• Problem requirements:
Reproduce each entry below exactly, without omitting any.

Records from a data collection:
--*--
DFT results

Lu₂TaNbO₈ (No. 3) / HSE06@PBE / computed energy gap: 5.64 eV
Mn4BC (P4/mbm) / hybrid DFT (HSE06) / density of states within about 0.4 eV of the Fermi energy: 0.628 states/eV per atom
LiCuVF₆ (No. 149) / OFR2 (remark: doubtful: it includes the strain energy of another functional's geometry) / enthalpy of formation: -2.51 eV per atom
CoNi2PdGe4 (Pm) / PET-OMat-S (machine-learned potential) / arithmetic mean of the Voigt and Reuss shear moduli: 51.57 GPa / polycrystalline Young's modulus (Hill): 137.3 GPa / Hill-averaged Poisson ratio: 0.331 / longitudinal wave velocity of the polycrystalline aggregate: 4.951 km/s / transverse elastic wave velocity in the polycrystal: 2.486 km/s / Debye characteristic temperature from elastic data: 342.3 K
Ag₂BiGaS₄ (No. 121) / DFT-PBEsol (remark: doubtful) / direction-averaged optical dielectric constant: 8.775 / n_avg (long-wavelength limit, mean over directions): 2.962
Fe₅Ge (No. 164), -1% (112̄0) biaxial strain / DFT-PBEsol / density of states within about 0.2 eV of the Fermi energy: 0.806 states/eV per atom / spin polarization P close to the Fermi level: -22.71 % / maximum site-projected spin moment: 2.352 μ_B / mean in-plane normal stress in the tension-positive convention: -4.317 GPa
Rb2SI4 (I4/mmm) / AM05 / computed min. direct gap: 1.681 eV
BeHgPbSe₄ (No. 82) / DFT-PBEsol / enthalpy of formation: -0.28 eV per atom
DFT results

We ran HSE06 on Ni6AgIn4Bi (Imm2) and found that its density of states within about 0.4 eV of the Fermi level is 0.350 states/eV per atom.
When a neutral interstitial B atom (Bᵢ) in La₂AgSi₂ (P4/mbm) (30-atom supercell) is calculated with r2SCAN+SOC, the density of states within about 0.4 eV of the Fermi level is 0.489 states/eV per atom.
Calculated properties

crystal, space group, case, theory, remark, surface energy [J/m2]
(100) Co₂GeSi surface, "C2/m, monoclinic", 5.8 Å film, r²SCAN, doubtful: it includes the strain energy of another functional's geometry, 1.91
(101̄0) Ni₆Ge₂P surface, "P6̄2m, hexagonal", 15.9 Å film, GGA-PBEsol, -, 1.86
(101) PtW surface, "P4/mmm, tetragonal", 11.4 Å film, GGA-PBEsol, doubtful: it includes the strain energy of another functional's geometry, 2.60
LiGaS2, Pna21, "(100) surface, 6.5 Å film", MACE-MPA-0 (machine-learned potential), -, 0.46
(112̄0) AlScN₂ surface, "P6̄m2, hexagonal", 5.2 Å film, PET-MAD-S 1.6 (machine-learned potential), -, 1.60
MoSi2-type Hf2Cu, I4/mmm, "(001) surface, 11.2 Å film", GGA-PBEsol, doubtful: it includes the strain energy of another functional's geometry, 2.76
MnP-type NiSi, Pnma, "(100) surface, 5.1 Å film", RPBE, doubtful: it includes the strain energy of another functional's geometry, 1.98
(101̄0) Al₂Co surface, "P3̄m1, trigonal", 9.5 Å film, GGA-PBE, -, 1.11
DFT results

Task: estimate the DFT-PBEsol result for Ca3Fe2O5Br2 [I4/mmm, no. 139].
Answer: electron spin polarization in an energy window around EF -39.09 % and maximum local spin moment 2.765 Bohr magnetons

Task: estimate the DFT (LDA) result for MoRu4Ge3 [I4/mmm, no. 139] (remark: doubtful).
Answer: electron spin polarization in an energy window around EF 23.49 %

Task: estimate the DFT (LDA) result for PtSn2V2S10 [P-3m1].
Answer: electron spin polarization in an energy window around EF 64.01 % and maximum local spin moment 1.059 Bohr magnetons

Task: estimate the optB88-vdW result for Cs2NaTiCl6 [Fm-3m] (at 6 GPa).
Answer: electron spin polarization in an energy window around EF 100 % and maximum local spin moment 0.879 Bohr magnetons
--*--
• Answer box:
DFT results

Lu₂TaNbO₈ (No. 3) / HSE06@PBE / computed energy gap: 5.64 eV
Mn4BC (P4/mbm) / hybrid DFT (HSE06) / density of states within about 0.4 eV of the Fermi energy: 0.628 states/eV per atom
LiCuVF₆ (No. 149) / OFR2 (remark: doubtful: it includes the strain energy of another functional's geometry) / enthalpy of formation: -2.51 eV per atom
CoNi2PdGe4 (Pm) / PET-OMat-S (machine-learned potential) / arithmetic mean of the Voigt and Reuss shear moduli: 51.57 GPa / polycrystalline Young's modulus (Hill): 137.3 GPa / Hill-averaged Poisson ratio: 0.331 / longitudinal wave velocity of the polycrystalline aggregate: 4.951 km/s / transverse elastic wave velocity in the polycrystal: 2.486 km/s / Debye characteristic temperature from elastic data: 342.3 K
Ag₂BiGaS₄ (No. 121) / DFT-PBEsol (remark: doubtful) / direction-averaged optical dielectric constant: 8.775 / n_avg (long-wavelength limit, mean over directions): 2.962
Fe₅Ge (No. 164), -1% (112̄0) biaxial strain / DFT-PBEsol / density of states within about 0.2 eV of the Fermi energy: 0.806 states/eV per atom / spin polarization P close to the Fermi level: -22.71 % / maximum site-projected spin moment: 2.352 μ_B / mean in-plane normal stress in the tension-positive convention: -4.317 GPa
Rb2SI4 (I4/mmm) / AM05 / computed min. direct gap: 1.681 eV
BeHgPbSe₄ (No. 82) / DFT-PBEsol / enthalpy of formation: -0.28 eV per atom
DFT results

We ran HSE06 on Ni6AgIn4Bi (Imm2) and found that its density of states within about 0.4 eV of the Fermi level is 0.350 states/eV per atom.
When a neutral interstitial B atom (Bᵢ) in La₂AgSi₂ (P4/mbm) (30-atom supercell) is calculated with r2SCAN+SOC, the density of states within about 0.4 eV of the Fermi level is 0.489 states/eV per atom.
Calculated properties

crystal, space group, case, theory, remark, surface energy [J/m2]
(100) Co₂GeSi surface, "C2/m, monoclinic", 5.8 Å film, r²SCAN, doubtful: it includes the strain energy of another functional's geometry, 1.91
(101̄0) Ni₆Ge₂P surface, "P6̄2m, hexagonal", 15.9 Å film, GGA-PBEsol, -, 1.86
(101) PtW surface, "P4/mmm, tetragonal", 11.4 Å film, GGA-PBEsol, doubtful: it includes the strain energy of another functional's geometry, 2.60
LiGaS2, Pna21, "(100) surface, 6.5 Å film", MACE-MPA-0 (machine-learned potential), -, 0.46
(112̄0) AlScN₂ surface, "P6̄m2, hexagonal", 5.2 Å film, PET-MAD-S 1.6 (machine-learned potential), -, 1.60
MoSi2-type Hf2Cu, I4/mmm, "(001) surface, 11.2 Å film", GGA-PBEsol, doubtful: it includes the strain energy of another functional's geometry, 2.76
MnP-type NiSi, Pnma, "(100) surface, 5.1 Å film", RPBE, doubtful: it includes the strain energy of another functional's geometry, 1.98
(101̄0) Al₂Co surface, "P3̄m1, trigonal", 9.5 Å film, GGA-PBE, -, 1.11
DFT results

Task: estimate the DFT-PBEsol result for Ca3Fe2O5Br2 [I4/mmm, no. 139].
Answer: electron spin polarization in an energy window around EF -39.09 % and maximum local spin moment 2.765 Bohr magnetons

Task: estimate the DFT (LDA) result for MoRu4Ge3 [I4/mmm, no. 139] (remark: doubtful).
Answer: electron spin polarization in an energy window around EF 23.49 %

Task: estimate the DFT (LDA) result for PtSn2V2S10 [P-3m1].
Answer: electron spin polarization in an energy window around EF 64.01 % and maximum local spin moment 1.059 Bohr magnetons

Task: estimate the optB88-vdW result for Cs2NaTiCl6 [Fm-3m] (at 6 GPa).
Answer: electron spin polarization in an energy window around EF 100 % and maximum local spin moment 0.879 Bohr magnetons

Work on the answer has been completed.